> What this task involves:
Copy, word for word, each line of the data below from the first through the line containing "film of orthorhombic CaTi$_2$O$_4$(001)", and stop there.

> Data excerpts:
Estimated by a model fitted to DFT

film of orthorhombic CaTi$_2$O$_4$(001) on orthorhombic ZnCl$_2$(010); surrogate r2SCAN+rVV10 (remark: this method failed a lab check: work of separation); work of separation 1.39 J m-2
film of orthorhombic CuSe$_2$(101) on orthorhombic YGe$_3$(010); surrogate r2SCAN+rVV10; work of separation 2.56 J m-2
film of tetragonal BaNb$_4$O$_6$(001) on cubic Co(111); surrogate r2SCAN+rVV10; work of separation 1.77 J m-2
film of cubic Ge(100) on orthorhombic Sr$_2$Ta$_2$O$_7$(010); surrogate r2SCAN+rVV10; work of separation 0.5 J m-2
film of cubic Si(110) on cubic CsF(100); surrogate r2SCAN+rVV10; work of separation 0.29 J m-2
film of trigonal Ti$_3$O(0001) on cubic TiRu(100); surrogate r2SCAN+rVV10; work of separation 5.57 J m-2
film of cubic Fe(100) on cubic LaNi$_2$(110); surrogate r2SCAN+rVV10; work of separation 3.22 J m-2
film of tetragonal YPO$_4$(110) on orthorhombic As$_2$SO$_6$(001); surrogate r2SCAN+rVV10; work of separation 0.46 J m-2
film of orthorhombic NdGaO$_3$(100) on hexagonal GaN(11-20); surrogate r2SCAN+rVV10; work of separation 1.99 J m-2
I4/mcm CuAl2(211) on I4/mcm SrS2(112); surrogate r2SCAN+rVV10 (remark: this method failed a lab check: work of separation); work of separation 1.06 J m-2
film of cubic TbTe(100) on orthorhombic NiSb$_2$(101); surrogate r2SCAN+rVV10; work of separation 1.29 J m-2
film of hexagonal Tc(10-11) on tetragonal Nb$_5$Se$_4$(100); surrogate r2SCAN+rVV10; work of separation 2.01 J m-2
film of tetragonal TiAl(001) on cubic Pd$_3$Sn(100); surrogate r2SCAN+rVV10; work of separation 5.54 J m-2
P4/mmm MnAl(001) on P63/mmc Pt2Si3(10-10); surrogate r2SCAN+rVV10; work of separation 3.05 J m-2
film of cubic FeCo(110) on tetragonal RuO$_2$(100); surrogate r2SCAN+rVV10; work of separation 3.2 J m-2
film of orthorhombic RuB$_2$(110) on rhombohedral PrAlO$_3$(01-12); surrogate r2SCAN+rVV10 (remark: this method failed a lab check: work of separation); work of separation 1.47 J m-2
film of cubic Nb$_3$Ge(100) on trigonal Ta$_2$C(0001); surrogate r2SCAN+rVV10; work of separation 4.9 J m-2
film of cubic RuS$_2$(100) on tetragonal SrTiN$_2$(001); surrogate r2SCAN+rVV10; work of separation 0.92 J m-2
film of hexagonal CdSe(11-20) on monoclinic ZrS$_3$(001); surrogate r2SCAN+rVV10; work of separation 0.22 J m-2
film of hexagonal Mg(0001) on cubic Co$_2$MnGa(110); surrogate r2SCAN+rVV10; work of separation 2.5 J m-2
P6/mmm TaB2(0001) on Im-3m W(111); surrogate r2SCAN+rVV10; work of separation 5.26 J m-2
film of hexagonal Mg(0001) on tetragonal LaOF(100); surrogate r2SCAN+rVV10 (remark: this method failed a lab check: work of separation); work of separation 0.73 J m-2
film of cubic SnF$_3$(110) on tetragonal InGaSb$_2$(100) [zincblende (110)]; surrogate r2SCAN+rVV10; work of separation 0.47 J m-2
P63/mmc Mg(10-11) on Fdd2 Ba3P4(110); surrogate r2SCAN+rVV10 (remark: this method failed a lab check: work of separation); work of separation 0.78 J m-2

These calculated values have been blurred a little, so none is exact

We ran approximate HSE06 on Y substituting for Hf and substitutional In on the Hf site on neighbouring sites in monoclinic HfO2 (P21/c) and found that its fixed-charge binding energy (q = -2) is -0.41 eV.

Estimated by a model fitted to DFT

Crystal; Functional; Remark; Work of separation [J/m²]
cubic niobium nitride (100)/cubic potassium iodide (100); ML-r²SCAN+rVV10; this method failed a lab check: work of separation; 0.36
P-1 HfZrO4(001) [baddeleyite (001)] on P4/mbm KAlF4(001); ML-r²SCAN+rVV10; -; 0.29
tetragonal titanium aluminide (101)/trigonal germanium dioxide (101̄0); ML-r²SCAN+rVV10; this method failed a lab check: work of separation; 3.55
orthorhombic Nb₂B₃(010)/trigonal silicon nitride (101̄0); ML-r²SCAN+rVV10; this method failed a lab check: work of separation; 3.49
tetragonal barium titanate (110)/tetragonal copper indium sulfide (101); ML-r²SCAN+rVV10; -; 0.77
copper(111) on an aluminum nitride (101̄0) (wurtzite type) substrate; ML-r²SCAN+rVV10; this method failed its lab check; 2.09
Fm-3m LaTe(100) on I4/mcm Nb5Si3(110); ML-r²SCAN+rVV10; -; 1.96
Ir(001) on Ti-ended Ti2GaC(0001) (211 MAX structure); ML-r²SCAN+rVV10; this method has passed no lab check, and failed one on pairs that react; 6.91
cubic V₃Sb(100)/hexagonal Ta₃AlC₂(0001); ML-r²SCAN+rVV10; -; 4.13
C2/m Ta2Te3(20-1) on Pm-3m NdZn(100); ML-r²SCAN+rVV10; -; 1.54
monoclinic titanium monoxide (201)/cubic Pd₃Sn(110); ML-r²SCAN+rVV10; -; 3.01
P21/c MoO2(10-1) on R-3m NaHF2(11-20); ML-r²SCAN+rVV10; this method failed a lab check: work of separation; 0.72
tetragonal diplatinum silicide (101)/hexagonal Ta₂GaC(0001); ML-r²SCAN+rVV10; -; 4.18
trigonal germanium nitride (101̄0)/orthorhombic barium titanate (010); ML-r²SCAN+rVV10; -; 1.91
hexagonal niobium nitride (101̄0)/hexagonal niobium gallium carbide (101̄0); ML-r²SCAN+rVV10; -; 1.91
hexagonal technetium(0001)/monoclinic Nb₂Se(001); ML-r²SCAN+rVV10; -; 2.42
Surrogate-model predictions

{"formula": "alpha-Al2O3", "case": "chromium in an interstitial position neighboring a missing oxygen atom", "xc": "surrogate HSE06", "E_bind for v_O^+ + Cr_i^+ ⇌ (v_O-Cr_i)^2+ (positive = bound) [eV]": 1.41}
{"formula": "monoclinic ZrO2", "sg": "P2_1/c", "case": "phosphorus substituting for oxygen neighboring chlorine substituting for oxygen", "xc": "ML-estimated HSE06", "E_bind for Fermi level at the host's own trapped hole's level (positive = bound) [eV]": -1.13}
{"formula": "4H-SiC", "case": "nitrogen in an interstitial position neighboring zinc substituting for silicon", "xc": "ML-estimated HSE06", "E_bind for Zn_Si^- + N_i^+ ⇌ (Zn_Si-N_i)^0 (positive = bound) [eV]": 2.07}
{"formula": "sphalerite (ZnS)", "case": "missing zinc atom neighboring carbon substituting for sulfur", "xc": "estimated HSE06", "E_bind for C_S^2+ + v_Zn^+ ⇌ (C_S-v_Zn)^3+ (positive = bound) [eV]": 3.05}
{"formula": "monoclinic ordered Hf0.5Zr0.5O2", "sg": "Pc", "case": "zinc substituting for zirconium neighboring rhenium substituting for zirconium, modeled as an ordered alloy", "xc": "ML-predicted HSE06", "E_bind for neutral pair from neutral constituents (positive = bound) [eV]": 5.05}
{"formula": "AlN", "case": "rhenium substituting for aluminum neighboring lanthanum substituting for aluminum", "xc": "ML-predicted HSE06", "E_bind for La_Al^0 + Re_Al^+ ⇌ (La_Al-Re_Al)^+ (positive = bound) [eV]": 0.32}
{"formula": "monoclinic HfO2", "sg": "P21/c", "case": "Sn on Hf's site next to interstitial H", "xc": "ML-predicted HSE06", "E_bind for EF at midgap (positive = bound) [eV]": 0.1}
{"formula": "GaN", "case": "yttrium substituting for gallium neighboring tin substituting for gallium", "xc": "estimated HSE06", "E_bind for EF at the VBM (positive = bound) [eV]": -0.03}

> Worked solution:
Estimated by a model fitted to DFT

film of orthorhombic CaTi$_2$O$_4$(001) on orthorhombic ZnCl$_2$(010); surrogate r2SCAN+rVV10 (remark: this method failed a lab check: work of separation); work of separation 1.39 J m-2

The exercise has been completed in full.